■ Work instructions
Using the entries that follow, establish how many lines contain the word "unsigned" and give only that figure.

■ Information shown
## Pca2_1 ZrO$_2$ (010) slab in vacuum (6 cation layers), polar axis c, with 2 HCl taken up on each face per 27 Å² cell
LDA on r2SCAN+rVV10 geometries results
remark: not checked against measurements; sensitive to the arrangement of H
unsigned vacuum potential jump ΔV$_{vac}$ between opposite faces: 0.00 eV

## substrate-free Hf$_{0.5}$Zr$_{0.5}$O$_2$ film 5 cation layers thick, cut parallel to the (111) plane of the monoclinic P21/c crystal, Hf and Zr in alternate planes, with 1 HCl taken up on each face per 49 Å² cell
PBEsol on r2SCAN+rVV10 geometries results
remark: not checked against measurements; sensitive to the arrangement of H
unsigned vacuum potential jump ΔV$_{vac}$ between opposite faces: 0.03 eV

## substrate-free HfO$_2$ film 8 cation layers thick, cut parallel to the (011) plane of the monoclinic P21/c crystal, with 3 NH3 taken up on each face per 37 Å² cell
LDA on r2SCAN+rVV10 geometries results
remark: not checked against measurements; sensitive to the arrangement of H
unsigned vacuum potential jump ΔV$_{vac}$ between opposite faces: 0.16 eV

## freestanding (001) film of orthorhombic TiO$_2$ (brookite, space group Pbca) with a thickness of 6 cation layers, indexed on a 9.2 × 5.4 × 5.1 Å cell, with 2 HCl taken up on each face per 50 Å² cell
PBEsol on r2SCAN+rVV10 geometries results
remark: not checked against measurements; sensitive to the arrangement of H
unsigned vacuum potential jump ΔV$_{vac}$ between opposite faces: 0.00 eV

■ Problem solution
4